§ EXERCISE OBJECTIVE
From the material below, pull each line containing the string "charge".

§ SOURCE MATERIAL
==============================
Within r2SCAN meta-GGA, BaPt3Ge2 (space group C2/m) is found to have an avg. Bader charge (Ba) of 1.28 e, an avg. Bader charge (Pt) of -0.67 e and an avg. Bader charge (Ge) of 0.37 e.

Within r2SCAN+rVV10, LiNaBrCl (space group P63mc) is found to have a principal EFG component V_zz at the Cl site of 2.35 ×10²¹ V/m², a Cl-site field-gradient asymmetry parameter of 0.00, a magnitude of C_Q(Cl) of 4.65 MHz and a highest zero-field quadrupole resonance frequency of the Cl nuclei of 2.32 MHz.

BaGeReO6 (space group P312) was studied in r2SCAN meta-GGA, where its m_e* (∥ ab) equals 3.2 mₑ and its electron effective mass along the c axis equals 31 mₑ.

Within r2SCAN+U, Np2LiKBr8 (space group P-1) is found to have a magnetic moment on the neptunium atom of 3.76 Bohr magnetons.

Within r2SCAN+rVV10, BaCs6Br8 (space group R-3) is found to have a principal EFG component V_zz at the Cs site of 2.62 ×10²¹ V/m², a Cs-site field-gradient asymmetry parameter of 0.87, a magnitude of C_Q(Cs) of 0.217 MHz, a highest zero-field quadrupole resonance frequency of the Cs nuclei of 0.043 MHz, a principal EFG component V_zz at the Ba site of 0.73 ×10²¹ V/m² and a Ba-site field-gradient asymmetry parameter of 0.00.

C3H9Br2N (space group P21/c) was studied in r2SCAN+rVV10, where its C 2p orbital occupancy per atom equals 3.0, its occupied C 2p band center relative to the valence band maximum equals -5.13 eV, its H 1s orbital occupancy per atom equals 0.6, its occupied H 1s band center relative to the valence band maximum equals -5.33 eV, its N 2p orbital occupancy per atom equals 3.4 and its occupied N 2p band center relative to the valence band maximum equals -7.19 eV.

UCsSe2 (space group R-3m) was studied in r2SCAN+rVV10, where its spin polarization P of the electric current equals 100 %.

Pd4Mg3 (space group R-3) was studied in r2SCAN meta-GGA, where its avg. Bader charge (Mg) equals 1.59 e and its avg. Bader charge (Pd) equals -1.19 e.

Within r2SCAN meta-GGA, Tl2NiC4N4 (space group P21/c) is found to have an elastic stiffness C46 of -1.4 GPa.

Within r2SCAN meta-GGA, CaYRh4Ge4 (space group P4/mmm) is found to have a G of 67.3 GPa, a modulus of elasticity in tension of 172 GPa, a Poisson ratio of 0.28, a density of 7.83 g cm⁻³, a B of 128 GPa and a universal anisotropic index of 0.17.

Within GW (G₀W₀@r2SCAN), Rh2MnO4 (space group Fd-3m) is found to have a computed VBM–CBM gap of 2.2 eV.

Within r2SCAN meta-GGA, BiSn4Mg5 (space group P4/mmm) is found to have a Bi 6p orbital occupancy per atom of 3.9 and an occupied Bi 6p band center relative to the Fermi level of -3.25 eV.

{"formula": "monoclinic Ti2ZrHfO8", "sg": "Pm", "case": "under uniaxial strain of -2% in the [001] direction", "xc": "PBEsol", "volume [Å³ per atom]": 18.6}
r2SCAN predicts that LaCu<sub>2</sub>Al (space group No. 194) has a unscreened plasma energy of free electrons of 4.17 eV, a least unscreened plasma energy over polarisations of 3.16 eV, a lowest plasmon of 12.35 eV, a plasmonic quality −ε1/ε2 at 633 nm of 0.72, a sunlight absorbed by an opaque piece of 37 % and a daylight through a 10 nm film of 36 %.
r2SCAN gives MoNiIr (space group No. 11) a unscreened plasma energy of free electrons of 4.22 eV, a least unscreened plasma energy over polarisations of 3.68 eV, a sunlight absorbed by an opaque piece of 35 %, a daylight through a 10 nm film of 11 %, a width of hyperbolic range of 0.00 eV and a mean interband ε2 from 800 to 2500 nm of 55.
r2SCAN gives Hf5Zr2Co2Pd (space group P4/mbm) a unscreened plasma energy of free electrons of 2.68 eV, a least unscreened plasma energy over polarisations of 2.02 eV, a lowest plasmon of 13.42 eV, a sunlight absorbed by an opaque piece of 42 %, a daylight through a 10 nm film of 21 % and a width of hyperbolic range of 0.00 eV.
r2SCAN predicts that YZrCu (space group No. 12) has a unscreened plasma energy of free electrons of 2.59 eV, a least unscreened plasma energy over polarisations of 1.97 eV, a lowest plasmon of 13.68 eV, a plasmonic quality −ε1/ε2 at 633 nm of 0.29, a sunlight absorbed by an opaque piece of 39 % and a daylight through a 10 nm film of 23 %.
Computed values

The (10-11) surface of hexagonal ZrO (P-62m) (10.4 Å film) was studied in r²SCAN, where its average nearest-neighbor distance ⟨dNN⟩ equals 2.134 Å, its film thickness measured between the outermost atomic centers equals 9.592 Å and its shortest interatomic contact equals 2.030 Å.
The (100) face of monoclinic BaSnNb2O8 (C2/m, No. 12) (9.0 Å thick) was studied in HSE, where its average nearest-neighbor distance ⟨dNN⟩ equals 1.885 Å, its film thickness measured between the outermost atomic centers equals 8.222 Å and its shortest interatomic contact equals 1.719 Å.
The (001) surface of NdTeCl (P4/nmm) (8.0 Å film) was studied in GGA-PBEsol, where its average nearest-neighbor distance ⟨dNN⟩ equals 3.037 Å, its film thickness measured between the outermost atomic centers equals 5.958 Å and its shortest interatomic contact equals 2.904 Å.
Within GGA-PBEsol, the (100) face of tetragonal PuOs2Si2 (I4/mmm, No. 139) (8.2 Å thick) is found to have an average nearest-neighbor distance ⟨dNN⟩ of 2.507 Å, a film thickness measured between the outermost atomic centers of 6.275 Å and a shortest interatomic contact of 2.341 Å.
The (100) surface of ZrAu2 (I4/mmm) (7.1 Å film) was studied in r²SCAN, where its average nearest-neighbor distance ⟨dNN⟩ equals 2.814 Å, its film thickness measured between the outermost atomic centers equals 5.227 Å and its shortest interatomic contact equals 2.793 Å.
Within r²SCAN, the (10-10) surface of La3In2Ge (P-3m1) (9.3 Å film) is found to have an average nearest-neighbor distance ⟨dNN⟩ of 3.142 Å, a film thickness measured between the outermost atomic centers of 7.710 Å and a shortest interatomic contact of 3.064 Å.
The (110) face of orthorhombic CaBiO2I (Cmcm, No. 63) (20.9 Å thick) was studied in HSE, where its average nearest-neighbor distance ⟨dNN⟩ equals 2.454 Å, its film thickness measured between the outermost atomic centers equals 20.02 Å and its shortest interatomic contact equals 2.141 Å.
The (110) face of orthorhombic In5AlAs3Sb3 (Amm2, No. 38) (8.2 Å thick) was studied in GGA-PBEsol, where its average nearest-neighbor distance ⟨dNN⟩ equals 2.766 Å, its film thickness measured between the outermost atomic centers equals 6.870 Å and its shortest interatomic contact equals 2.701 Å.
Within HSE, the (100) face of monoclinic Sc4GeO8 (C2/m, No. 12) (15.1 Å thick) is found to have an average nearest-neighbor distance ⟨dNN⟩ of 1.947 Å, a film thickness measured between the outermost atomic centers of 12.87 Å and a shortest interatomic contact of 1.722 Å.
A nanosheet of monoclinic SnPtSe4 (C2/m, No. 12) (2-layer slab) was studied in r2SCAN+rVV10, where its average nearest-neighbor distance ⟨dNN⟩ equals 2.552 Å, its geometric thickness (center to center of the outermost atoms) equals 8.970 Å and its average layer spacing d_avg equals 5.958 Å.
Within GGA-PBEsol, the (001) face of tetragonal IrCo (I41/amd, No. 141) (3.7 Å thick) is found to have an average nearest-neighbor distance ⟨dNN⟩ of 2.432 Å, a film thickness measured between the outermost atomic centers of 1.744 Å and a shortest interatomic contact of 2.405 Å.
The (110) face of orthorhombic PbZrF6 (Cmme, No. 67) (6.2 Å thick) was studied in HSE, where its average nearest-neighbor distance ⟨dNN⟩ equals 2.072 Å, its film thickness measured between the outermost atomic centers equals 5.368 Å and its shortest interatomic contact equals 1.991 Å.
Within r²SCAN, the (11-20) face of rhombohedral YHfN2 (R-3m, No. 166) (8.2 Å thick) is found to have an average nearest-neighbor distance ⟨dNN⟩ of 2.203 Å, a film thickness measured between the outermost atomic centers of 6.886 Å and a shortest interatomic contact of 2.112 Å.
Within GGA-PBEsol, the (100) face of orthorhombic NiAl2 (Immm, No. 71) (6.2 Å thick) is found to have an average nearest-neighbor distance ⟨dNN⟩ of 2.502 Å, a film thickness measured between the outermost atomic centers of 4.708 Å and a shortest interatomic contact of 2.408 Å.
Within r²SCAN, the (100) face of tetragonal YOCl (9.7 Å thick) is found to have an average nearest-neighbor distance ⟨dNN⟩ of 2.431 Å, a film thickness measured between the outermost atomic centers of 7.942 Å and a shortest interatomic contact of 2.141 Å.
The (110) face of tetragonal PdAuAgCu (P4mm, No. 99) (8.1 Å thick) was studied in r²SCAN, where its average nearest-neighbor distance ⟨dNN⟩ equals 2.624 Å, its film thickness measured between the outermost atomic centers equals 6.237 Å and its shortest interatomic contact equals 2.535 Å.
==============================
§ SOLUTION BELOW
Within r2SCAN meta-GGA, BaPt3Ge2 (space group C2/m) is found to have an avg. Bader charge (Ba) of 1.28 e, an avg. Bader charge (Pt) of -0.67 e and an avg. Bader charge (Ge) of 0.37 e.
Pd4Mg3 (space group R-3) was studied in r2SCAN meta-GGA, where its avg. Bader charge (Mg) equals 1.59 e and its avg. Bader charge (Pd) equals -1.19 e.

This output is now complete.